INSTRUCTIONS FOR THE TASK
Look through the material below. Return exactly the lines from the one with "Se -2.286 -11.997 -4.005" through the one with "Be -3.62 -4.211 -2.981", both included.

MATERIALS PROVIDED
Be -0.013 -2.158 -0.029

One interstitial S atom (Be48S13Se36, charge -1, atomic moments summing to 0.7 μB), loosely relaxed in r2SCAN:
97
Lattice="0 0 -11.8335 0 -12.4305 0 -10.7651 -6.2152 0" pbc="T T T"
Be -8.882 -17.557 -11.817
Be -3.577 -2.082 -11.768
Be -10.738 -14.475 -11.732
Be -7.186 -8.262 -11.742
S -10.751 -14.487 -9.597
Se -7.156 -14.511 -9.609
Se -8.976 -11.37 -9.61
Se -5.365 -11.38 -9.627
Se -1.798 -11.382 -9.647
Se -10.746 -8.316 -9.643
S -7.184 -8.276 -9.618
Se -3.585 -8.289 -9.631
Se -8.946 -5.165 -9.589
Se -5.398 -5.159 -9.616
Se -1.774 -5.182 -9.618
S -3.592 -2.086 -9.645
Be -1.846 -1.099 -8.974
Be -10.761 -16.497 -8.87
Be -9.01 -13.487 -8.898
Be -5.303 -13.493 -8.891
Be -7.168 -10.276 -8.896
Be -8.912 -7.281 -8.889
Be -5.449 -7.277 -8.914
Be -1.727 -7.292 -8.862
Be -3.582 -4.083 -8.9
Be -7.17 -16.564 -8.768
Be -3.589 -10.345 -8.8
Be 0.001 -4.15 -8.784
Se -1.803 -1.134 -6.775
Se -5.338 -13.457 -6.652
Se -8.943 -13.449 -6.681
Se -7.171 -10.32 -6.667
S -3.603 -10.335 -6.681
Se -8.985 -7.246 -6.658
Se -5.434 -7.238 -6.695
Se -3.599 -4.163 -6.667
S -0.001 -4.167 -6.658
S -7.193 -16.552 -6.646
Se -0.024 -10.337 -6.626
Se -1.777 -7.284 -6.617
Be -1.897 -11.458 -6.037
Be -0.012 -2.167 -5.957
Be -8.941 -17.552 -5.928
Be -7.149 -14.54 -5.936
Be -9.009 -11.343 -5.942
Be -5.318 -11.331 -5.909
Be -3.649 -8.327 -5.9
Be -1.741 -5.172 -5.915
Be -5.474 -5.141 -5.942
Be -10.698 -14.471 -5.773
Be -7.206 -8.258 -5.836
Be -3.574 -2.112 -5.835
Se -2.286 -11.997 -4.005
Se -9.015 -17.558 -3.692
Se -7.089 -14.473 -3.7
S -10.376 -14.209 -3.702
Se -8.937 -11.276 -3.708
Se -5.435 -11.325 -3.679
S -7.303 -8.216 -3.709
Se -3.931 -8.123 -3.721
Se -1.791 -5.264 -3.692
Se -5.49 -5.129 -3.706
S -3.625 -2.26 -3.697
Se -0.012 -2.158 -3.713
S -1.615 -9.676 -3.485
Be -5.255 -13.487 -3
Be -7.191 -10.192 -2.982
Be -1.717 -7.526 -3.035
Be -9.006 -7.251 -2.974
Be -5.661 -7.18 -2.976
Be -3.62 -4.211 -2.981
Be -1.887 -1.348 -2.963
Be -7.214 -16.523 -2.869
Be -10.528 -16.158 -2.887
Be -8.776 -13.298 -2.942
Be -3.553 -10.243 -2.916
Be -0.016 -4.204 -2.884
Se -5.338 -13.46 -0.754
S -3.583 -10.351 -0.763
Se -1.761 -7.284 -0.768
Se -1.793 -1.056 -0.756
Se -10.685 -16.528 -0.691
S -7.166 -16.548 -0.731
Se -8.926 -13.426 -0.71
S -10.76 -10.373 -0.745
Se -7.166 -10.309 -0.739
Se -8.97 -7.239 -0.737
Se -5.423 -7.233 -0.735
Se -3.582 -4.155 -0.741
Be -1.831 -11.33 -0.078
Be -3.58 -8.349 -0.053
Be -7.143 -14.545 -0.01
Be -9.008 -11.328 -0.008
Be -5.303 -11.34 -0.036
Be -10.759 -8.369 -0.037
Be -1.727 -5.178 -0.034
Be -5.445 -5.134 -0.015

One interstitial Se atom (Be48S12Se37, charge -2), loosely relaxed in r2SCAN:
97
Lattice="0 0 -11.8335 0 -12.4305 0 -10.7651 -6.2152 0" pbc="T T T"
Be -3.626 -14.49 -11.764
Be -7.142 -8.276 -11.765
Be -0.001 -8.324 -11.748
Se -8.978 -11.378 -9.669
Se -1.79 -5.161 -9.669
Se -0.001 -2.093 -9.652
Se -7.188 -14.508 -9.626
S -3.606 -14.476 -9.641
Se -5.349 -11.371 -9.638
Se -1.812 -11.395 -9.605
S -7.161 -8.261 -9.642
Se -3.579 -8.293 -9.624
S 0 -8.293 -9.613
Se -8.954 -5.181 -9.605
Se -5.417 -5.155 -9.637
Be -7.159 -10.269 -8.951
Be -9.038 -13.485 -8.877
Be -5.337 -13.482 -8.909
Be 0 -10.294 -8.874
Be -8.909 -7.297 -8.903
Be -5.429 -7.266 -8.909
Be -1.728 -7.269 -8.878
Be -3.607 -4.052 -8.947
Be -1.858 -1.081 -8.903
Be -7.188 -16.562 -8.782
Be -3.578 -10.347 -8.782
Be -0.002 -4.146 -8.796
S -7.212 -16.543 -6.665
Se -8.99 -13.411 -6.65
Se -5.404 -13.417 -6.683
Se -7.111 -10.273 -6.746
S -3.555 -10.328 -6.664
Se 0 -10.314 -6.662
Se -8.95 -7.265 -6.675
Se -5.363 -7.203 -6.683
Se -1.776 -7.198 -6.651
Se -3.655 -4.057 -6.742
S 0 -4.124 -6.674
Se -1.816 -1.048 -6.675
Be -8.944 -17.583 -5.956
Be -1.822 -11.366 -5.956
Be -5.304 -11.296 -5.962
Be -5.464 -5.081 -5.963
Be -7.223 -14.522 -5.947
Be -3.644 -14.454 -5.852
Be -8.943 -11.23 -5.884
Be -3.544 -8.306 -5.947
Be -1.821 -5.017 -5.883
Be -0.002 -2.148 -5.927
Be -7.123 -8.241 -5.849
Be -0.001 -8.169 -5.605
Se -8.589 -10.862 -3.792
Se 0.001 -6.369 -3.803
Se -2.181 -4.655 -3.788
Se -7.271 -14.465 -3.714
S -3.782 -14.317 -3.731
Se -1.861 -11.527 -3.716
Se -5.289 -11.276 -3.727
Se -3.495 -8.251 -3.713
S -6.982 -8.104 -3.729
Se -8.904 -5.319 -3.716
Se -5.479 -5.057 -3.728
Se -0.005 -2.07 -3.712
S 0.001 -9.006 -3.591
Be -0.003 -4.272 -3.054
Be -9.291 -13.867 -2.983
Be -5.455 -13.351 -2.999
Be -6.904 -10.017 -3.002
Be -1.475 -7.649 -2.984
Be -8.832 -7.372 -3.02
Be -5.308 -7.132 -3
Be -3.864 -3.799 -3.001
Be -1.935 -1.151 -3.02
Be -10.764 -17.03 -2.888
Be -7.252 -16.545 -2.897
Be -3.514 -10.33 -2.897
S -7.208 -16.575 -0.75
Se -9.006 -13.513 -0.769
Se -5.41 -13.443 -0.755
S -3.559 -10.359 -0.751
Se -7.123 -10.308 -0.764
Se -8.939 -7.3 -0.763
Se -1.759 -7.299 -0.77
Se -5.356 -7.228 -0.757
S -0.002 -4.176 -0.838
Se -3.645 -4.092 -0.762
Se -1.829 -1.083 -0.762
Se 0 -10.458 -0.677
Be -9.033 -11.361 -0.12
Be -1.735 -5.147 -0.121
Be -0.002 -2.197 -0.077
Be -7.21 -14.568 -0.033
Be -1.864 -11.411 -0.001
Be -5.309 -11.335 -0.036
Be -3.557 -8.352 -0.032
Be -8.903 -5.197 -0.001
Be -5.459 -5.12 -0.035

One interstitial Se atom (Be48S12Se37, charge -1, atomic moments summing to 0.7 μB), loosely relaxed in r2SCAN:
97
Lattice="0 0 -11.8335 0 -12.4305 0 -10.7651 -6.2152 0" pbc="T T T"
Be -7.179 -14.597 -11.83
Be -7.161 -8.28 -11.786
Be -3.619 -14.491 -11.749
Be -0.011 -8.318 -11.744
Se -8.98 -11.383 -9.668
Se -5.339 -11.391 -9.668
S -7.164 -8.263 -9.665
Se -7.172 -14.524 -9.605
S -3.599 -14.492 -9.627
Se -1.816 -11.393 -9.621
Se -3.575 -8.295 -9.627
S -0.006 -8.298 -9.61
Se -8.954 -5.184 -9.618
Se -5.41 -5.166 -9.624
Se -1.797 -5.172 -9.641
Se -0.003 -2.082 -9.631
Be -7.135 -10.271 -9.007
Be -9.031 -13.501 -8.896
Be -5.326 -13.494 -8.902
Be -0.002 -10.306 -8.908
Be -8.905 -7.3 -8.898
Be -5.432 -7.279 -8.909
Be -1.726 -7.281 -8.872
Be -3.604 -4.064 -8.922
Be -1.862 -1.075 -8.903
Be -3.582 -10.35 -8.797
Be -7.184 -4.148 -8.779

EXERCISE ANSWER
Se -2.286 -11.997 -4.005
Se -9.015 -17.558 -3.692
Se -7.089 -14.473 -3.7
S -10.376 -14.209 -3.702
Se -8.937 -11.276 -3.708
Se -5.435 -11.325 -3.679
S -7.303 -8.216 -3.709
Se -3.931 -8.123 -3.721
Se -1.791 -5.264 -3.692
Se -5.49 -5.129 -3.706
S -3.625 -2.26 -3.697
Se -0.012 -2.158 -3.713
S -1.615 -9.676 -3.485
Be -5.255 -13.487 -3
Be -7.191 -10.192 -2.982
Be -1.717 -7.526 -3.035
Be -9.006 -7.251 -2.974
Be -5.661 -7.18 -2.976
Be -3.62 -4.211 -2.981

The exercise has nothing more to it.